(WORK REQUIRED) Write out the whole listing without a single alteration.
--- INFORMATION SHOWN Enclosed Below ---
ML estimates for known or invented materials.

We ran an ML model of a dielectric-dependent hybrid with spin–orbit coupling on the β-Al$_{1.5}$Ga$_{0.5}$O$_3$–β-Al$_{0.5}$In$_{0.25}$Ga$_{1.25}$O$_3$ heterointerface, strained to β-Ga$_2$O$_3$ ($\bar{2}$01) (remark: this method failed a lab check) and found that its conduction-band offset (β-Al$_{0.5}$In$_{0.25}$Ga$_{1.25}$O$_3$ minus β-Al$_{1.5}$Ga$_{0.5}$O$_3$) is -0.9 eV.

We ran an ML model of a dielectric-dependent hybrid with spin–orbit coupling on the Ba$_{0.5}$Pb$_{0.5}$Zr$_{0.5}$Ge$_{0.5}$O$_3$–NaTa$_{0.25}$Sb$_{0.75}$O$_3$ heterointerface, strained to YScO$_3$ (001) (remark: this method failed a lab check) and found that its conduction-band offset (NaTa$_{0.25}$Sb$_{0.75}$O$_3$ minus Ba$_{0.5}$Pb$_{0.5}$Zr$_{0.5}$Ge$_{0.5}$O$_3$) is -1.4 eV.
--- End of Enclosed INFORMATION SHOWN ---
(RESULT FOR THIS TASK)
ML estimates for known or invented materials.

We ran an ML model of a dielectric-dependent hybrid with spin–orbit coupling on the β-Al$_{1.5}$Ga$_{0.5}$O$_3$–β-Al$_{0.5}$In$_{0.25}$Ga$_{1.25}$O$_3$ heterointerface, strained to β-Ga$_2$O$_3$ ($\bar{2}$01) (remark: this method failed a lab check) and found that its conduction-band offset (β-Al$_{0.5}$In$_{0.25}$Ga$_{1.25}$O$_3$ minus β-Al$_{1.5}$Ga$_{0.5}$O$_3$) is -0.9 eV.

We ran an ML model of a dielectric-dependent hybrid with spin–orbit coupling on the Ba$_{0.5}$Pb$_{0.5}$Zr$_{0.5}$Ge$_{0.5}$O$_3$–NaTa$_{0.25}$Sb$_{0.75}$O$_3$ heterointerface, strained to YScO$_3$ (001) (remark: this method failed a lab check) and found that its conduction-band offset (NaTa$_{0.25}$Sb$_{0.75}$O$_3$ minus Ba$_{0.5}$Pb$_{0.5}$Zr$_{0.5}$Ge$_{0.5}$O$_3$) is -1.4 eV.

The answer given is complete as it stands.